* [YOUR OBJECTIVE]: Retype word for word the lines of the data below, from the first to the one bearing "PBEsol on rescaled", with that one included.

*** THE DATA Section Begins ***

First-principles data

HSE06 on r²SCAN geometries gives an O atom (bonded to 1 In, 1 Ga and 2 Zn; 3.14 Å from the defect) at an O vacancy (charge +2; the missing O was bonded to 1 In and 3 Zn; nearest metals Zn at 2.0 Å, Zn at 2.1 Å, In at 2.3 Å, Zn at 2.6 Å and In at 3.2 Å) in amorphous InGaZnO4 (remark: such values missed their lab check; a learned potential made the glass) a NQCC C_Q for ¹⁷O of -2.28 MHz.

PBEsol ΔSCF on r²SCAN geometries predicts that silver incorporated on the zirconium sublattice (Ag_Zr) in monoclinic ZrO2 [P21/c] (charge -1, atom: O with 3 Zr at 2.05 to 2.18 Å, 3.0 Å from the defect) (remark: such values missed their lab check) has an O 1s binding energy shift with respect to the corresponding site in the pristine bulk of -0.88 eV and an O 1s core-level shift with respect to the site-averaged pristine bulk value of -0.65 eV.

PBEsol gives the (3 2 2) Mo surface [Im-3m] (unreconstructed, vicinal to (211)) (remark: not checked against measurements) an E_surf of 3.39 J/m². Measurements on Mo (Im-3m) find a mean surface energy of 2.6 J/m².

HSE06 predicts that an O atom (bonded to 2 Si at 1.60 to 1.61 Å with an angle of 150°; 2.4 Å from the defect's centre; 6.4 Å into the amorphous SiO2 from the interface) at an O vacancy (charge 0; 5.9 Å into the amorphous SiO2 from the interface) in a stack of a-Al2O3/a-SiO2 stack (remark: one small model of the interface) has a ground-state IAO charge of O of -0.92 e.

PBEsol on rescaled r²SCAN geometries gives a freestanding [100]-oriented nanowire, 0.64 nm in diameter, of Rh [Fm-3m] (9 atoms per repeat) (remark: this method missed its lab check on elements' work functions) a workfunction ϕ of 4.60 eV.

transition-state theory on r²SCAN+rVV10 gives the reaction MoCp2H2 → MoH(C5H5)2* + H* (MoCp2H2 = bis(cyclopentadienyl)dihydridomolybdenum) on bare Co(0001) slab (0.84 nm² cell, gas at 10 Pa) (remark: this method missed its lab check on sticking probabilities) a log10 of the backward rate constant (s⁻¹) at 250 °C of 9.5 and a log10 γ (γ = reaction probability per collision) at 250 °C of 0.0.

DD-RSH-CAM gives phosphorus incorporated on the hafnium sublattice (P_Hf) in ordered Hf0.5Zr0.5O2 [P-1] (an ordered alloy) (remark: this method missed its lab check) a most positive thermodynamically stable charge state of 1 e and a q_min (lowest stable charge state) of -1 e.

PBEsol ΔSCF on r²SCAN+rVV10 geometries predicts that an N atom (bonded to 2 O) of intact adsorbed NO2 on Cu(111) (clean surface) (coverage 1.14 per nm²) has a N 1s BE (vs. EF, one-point calibration to experiment) of 400.62 eV.

PBEsol ΔSCF on r²SCAN+rVV10 geometries predicts that an F atom (bonded to Si, and to W of the surface; F-Si 1.84 Å, F-surface W 2.12 Å; one of 2 alike) of intact adsorbed SiF4 on W(110) (clean surface) (coverage 0.88 per nm²) (remark: its lab check passed, but had no case like this; partly dissociated, with a bond stretched by over 18%; at best metastable, as a reacted form is lower) has a F 1s BE (vs. EF, one-point calibration to experiment) of 684.84 eV.

r²SCAN+rVV10 predicts that a surface N atom (bonded to H and Si, and to Si of the adsorbate; donating an H bond to N; level with the adsorbate-free surface's top heavy atom) beside the adsorbed product of the step N-H* + Si(OEt)4 → N-Si(OEt)3* + EtOH on (0001) surface of β-Si3N4 with NH2 and NH coverages of 6.0 and 6.0 nm⁻² (coverage 0.67 per nm²) (remark: the product may have lower forms) has a d(N–H) of 1.02 angstrom, a d(N–Si) of 1.73 angstrom, a surface–adsorbate N–Si bond length of 1.69 angstrom and a H···N hydrogen-bond length (as donor) of 1.99 angstrom.

r²SCAN + Boltzmann transport with a constant mean free path gives BaPdAs [P-6m2] (r2SCAN structure) (remark: this method missed its lab check; without dispersion, so weakly bound layers or chains may lie too far apart; so anisotropic that a polycrystal's value can lie far from the mean) an ordinary low-field Hall coefficient RH for B ∥ a at 295 K (negative for electrons) of 8.36 ×10⁻¹⁰ m³/C, a low-field ordinary RH (295 K, H ∥ c) of 5.24 ×10⁻¹⁰ m³/C and an orientationally averaged weak-field ordinary Hall coefficient at 295 K of 7.32 ×10⁻¹⁰ m³/C.

r²SCAN-D4//ωB97X-D3(BJ) gives the reaction Mo(O)H2(g) → MoH2(g) + O(g) (remark: not checked against measurements) a dissociation energy at 0 K of 6.45 eV.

*** THE DATA Section Ends ***

* [EXERCISE OUTPUT]:
First-principles data

HSE06 on r²SCAN geometries gives an O atom (bonded to 1 In, 1 Ga and 2 Zn; 3.14 Å from the defect) at an O vacancy (charge +2; the missing O was bonded to 1 In and 3 Zn; nearest metals Zn at 2.0 Å, Zn at 2.1 Å, In at 2.3 Å, Zn at 2.6 Å and In at 3.2 Å) in amorphous InGaZnO4 (remark: such values missed their lab check; a learned potential made the glass) a NQCC C_Q for ¹⁷O of -2.28 MHz.

PBEsol ΔSCF on r²SCAN geometries predicts that silver incorporated on the zirconium sublattice (Ag_Zr) in monoclinic ZrO2 [P21/c] (charge -1, atom: O with 3 Zr at 2.05 to 2.18 Å, 3.0 Å from the defect) (remark: such values missed their lab check) has an O 1s binding energy shift with respect to the corresponding site in the pristine bulk of -0.88 eV and an O 1s core-level shift with respect to the site-averaged pristine bulk value of -0.65 eV.

PBEsol gives the (3 2 2) Mo surface [Im-3m] (unreconstructed, vicinal to (211)) (remark: not checked against measurements) an E_surf of 3.39 J/m². Measurements on Mo (Im-3m) find a mean surface energy of 2.6 J/m².

HSE06 predicts that an O atom (bonded to 2 Si at 1.60 to 1.61 Å with an angle of 150°; 2.4 Å from the defect's centre; 6.4 Å into the amorphous SiO2 from the interface) at an O vacancy (charge 0; 5.9 Å into the amorphous SiO2 from the interface) in a stack of a-Al2O3/a-SiO2 stack (remark: one small model of the interface) has a ground-state IAO charge of O of -0.92 e.

PBEsol on rescaled r²SCAN geometries gives a freestanding [100]-oriented nanowire, 0.64 nm in diameter, of Rh [Fm-3m] (9 atoms per repeat) (remark: this method missed its lab check on elements' work functions) a workfunction ϕ of 4.60 eV.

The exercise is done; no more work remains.